▶ **The problem**:
Go to the line in the entries below that holds "BaYZn2Ge2 & P-3m1" and repeat exactly from there through the line that holds "TmIrGe & Pnma", inclusive.

▶ **Working data**:
Simulation summary

formula & space group & case & functional & work of adhesion to sapphire(0001) by a learned potential, on a structure that it relaxed and DFT didn't [J/m²] & wetting ratio with sapphire(0001) by a learned potential, on a structure that it relaxed and DFT didn't & energy of the interface with sapphire(0001) by a learned potential, on a structure that it relaxed and DFT didn't [J/m²] \\
\hline
Ti3P & P42/n & partner: sapphire(0001) & a learned potential, on a structure that it relaxed and DFT didn't & 1.62 & 0.35 & 2.67 \\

{"formula": "Ca₃LaTe₄", "sg": "Cmmm", "xc": "PET-OMAD-S (machine-learned potential)", "mean atomic volume [Å³ per atom]": 32}
{"formula": "Rh4Zn3Sb", "sg": "I4/mmm", "xc": "GGA-PBEsol", "E_form [eV atom⁻¹]": -0.5}
{"formula": "SiH₂Br₂", "sg": "C2/c", "xc": "r²SCAN+D3(BJ)", "mean atomic volume [Å³ per atom]": 22}
{"formula": "Pt₅InGe", "sg": "P4/mmm", "xc": "HSE06 hybrid DFT", "mean atomic volume [Å³ per atom]": 16}
{"formula": "ZrNb₄N₅", "sg": "C2/m", "xc": "PET-OMat-S (machine-learned potential)", "incompressibility [GPa]": 266}
{"formula": "GaAl₄BSb₆", "sg": "P3m1", "xc": "HSEsol", "remark": "doubtful: the gap is so narrow that the bands may be inverted", "electron band mass [m_e]": 0.08}
{"formula": "Cs2MoBr5I", "sg": "I4mm", "xc": "r2SCAN meta-GGA", "magnetization M [μ_B/atom]": 0.2}
{"formula": "Fe₉Co₂Pd", "sg": "P4/mmm", "xc": "r2SCAN meta-GGA", "elastic stiffness coefficient c13 [GPa]": 143.5, "elastic stiffness coefficient c33 [GPa]": 278.6, "elastic stiffness coefficient c44 [GPa]": 122.5, "largest local spin magnetic moment μ_spin [μB]": 3.033, "ν (Hill average)": 0.288, "longitudinal acoustic velocity (polycrystalline average) [km s⁻¹]": 6.048}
Crystal & Symmetry & Method & Average volume per atom [Å^3/atom] \\
\hline
TaSnSe$_{4}$ & C2/m, no. 12 & HSE06+D3(BJ) & 23.2 \\
V$_{2}$Al$_{3}$ & P4/m, no. 83 & r2SCAN+rVV10 & 14.2 \\
Cu$_{2}$SiSe$_{3}$ & Cm, no. 8 & PBEsol & 20.5 \\
Ga$_{2}$AlAs$_{3}$ & P31m, no. 157 & r2SCAN & 22.8 \\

Computed values

Formula & Space group & Functional & Result \\
\hline
BaYZn2Ge2 & P-3m1 & r²SCAN & number of electrons in occupied 4s states per Ge atom 1.6; DOS-weighted average of E − EF over occupied Ge 4s states -8.81 eV; number of electrons in occupied 4p states per Ge atom 3.9; DOS-weighted average of E − EF over occupied Ge 4p states -2.51 eV \\
Na2InCrO4 & P2/m & r²SCAN+U & mean Na Bader volume 7.8 Å3; mean In Bader volume 11.5 Å3; mean Cr Bader volume 8.2 Å3; mean O Bader volume 13.8 Å3 \\
Ba2CuGa3 & Pmm2 & r²SCAN & (ρλ)_max (worst transport axis) 54.5 ×10⁻¹⁶ Ω m²; spin polarization P of the electric current -5 % \\
Sr2VO4Cl & Pbcm & r²SCAN & principal component of the electric field gradient at the vanadium site 3.67 ×10²¹ V/m²; η of the EFG at V 0.01; size of the V NMR quadrupolar coupling CQ 4.61 MHz; max. NQR freq. (V) 0.988 MHz; principal component of the electric field gradient at the chlorine site -3.01 ×10²¹ V/m²; η of the EFG at Cl 0.29 \\
C12H11ClN2O & P2_1 & r²SCAN+rVV10 & me* (3° from a*) 16 m_0; effective electron mass in the b direction 43 m_0 \\
Sr2YSnO6 & P2_1/c & r²SCAN & plasma energy 0.73 eV; vF,rms 0.82 ×10⁵ m/s; interconnect figure of merit ρλ 81.7 ×10⁻¹⁶ Ω m²; minimum plasma frequency 0.58 eV; ħω_p (max) 0.86 eV; ρ × λ (best axis) 65.5 ×10⁻¹⁶ Ω m² \\
Rb2K3F5 & C2/m & r²SCAN with spin–orbit coupling & spin splitting ΔEVB 0.00 meV; valence-band spin-splitting strength αv 0.00 eV Å; conduction band spin-splitting energy 0.00 meV; spin-splitting strength α in the conduction band 0.00 eV Å \\
TmIrGe & Pnma & r²SCAN & bulk modulus B 154 GPa \\
Mn3FeS4 & P-43m & r²SCAN shifted to the HSE06 gap & static index of refraction (electronic only) 2.29; electronic dielectric constant 5.22; n(589 nm) 2.47; direct absorption onset at α = 1 μm⁻¹ 2.48 eV; computed blueshift of the absorption onset from the bandgap 0.47 eV; direct absorption onset at α = 10 μm⁻¹ 2.49 eV \\
RbTl3Br6 & P2_1/c & r²SCAN+rVV10 & computed Eg^dir (with SOC) 1.82 eV \\
Sr2Au6GaSn & Pmmn & r²SCAN & size of the Ga NMR quadrupolar coupling CQ 12.8 MHz; max. NQR freq. (Ga) 7.26 MHz; principal component of the electric field gradient at the tin site 8.44 ×10²¹ V/m²; η of the EFG at Sn 0.95 \\
Ag3Bi3ZrSe8 & R-3m & r²SCAN+rVV10 shifted to the HSE06 gap & static index of refraction (electronic only) 3.90; electronic dielectric constant 15.2; n(589 nm) 5.74; long-wavelength birefringence 0.443; birefringence at 589 nm 1.217; direct absorption onset at α = 1 μm⁻¹ 1.66 eV \\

▶ **Written solution**:
BaYZn2Ge2 & P-3m1 & r²SCAN & number of electrons in occupied 4s states per Ge atom 1.6; DOS-weighted average of E − EF over occupied Ge 4s states -8.81 eV; number of electrons in occupied 4p states per Ge atom 3.9; DOS-weighted average of E − EF over occupied Ge 4p states -2.51 eV \\
Na2InCrO4 & P2/m & r²SCAN+U & mean Na Bader volume 7.8 Å3; mean In Bader volume 11.5 Å3; mean Cr Bader volume 8.2 Å3; mean O Bader volume 13.8 Å3 \\
Ba2CuGa3 & Pmm2 & r²SCAN & (ρλ)_max (worst transport axis) 54.5 ×10⁻¹⁶ Ω m²; spin polarization P of the electric current -5 % \\
Sr2VO4Cl & Pbcm & r²SCAN & principal component of the electric field gradient at the vanadium site 3.67 ×10²¹ V/m²; η of the EFG at V 0.01; size of the V NMR quadrupolar coupling CQ 4.61 MHz; max. NQR freq. (V) 0.988 MHz; principal component of the electric field gradient at the chlorine site -3.01 ×10²¹ V/m²; η of the EFG at Cl 0.29 \\
C12H11ClN2O & P2_1 & r²SCAN+rVV10 & me* (3° from a*) 16 m_0; effective electron mass in the b direction 43 m_0 \\
Sr2YSnO6 & P2_1/c & r²SCAN & plasma energy 0.73 eV; vF,rms 0.82 ×10⁵ m/s; interconnect figure of merit ρλ 81.7 ×10⁻¹⁶ Ω m²; minimum plasma frequency 0.58 eV; ħω_p (max) 0.86 eV; ρ × λ (best axis) 65.5 ×10⁻¹⁶ Ω m² \\
Rb2K3F5 & C2/m & r²SCAN with spin–orbit coupling & spin splitting ΔEVB 0.00 meV; valence-band spin-splitting strength αv 0.00 eV Å; conduction band spin-splitting energy 0.00 meV; spin-splitting strength α in the conduction band 0.00 eV Å \\
TmIrGe & Pnma & r²SCAN & bulk modulus B 154 GPa \\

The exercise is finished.